EXERCISE DIRECTIONS:
All that is needed is each line of the entries holding the word "formula", copied as it stands.

MATERIAL PROVIDED:
+-------+

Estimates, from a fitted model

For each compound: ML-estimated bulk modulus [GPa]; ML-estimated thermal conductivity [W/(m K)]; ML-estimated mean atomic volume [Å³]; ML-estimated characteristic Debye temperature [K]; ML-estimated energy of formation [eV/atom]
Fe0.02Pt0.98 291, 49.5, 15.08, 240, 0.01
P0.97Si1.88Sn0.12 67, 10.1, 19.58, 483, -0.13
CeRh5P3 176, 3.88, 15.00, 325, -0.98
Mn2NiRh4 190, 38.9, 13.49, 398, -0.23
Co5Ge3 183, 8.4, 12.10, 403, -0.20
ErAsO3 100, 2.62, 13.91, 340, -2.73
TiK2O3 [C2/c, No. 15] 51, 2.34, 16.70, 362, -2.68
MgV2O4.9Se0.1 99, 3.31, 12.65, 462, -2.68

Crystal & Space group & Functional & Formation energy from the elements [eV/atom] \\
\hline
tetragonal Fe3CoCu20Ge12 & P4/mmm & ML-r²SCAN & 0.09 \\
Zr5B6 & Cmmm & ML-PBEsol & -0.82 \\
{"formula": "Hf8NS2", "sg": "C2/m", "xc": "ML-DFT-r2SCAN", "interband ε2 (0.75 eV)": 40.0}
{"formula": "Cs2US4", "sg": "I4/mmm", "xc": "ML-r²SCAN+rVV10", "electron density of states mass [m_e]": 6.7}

+-------+

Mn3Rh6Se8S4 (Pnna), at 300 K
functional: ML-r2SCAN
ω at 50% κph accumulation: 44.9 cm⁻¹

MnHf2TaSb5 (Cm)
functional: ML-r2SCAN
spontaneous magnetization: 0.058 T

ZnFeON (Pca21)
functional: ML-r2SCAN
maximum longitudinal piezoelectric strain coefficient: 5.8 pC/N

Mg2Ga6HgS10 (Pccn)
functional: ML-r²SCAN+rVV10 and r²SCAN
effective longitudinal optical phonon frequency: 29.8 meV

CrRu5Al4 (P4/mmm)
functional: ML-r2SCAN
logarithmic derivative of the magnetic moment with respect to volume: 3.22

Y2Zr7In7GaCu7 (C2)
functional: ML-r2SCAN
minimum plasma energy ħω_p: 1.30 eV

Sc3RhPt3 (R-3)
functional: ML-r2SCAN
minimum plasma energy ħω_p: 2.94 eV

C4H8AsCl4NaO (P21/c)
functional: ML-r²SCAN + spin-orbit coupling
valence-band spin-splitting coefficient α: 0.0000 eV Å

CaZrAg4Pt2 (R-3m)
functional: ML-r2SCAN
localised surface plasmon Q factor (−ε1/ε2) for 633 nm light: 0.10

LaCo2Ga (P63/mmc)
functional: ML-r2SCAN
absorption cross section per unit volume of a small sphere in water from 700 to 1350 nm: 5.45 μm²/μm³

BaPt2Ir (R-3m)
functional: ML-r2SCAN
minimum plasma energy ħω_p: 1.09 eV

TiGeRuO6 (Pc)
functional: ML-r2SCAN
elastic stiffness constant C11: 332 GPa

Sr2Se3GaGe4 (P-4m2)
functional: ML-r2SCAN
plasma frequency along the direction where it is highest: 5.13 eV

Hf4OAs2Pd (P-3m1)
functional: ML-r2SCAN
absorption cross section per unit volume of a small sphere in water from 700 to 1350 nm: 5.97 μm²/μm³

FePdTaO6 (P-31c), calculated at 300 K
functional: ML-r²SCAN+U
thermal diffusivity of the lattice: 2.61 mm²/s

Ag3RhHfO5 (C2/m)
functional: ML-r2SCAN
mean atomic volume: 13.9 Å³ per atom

+-------+

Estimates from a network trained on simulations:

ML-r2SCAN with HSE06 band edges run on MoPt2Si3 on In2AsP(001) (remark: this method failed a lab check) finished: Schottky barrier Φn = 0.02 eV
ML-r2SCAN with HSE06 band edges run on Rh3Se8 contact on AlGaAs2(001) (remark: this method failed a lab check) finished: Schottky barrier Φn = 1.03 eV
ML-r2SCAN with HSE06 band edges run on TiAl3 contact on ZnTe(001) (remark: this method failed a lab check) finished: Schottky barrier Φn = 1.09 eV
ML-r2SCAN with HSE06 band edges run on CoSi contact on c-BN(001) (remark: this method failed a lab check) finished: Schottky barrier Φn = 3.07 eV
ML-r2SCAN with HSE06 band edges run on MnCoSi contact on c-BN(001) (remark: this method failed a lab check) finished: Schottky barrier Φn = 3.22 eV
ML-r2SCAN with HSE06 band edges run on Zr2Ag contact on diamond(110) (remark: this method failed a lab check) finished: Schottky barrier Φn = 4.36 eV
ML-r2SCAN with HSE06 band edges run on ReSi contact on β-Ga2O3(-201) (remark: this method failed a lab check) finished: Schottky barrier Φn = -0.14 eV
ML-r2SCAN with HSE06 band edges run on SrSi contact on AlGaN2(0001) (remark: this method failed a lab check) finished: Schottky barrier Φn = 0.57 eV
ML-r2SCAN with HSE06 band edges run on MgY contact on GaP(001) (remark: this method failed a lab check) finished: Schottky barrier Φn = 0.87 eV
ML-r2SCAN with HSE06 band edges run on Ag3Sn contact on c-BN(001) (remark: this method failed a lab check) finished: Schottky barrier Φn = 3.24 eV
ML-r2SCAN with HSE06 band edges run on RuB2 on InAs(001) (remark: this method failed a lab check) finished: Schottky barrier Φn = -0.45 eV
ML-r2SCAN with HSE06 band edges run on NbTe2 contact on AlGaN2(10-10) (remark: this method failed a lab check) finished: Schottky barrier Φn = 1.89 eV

+-------+

WRITTEN RESPONSE:
{"formula": "Hf8NS2", "sg": "C2/m", "xc": "ML-DFT-r2SCAN", "interband ε2 (0.75 eV)": 40.0}
{"formula": "Cs2US4", "sg": "I4/mmm", "xc": "ML-r²SCAN+rVV10", "electron density of states mass [m_e]": 6.7}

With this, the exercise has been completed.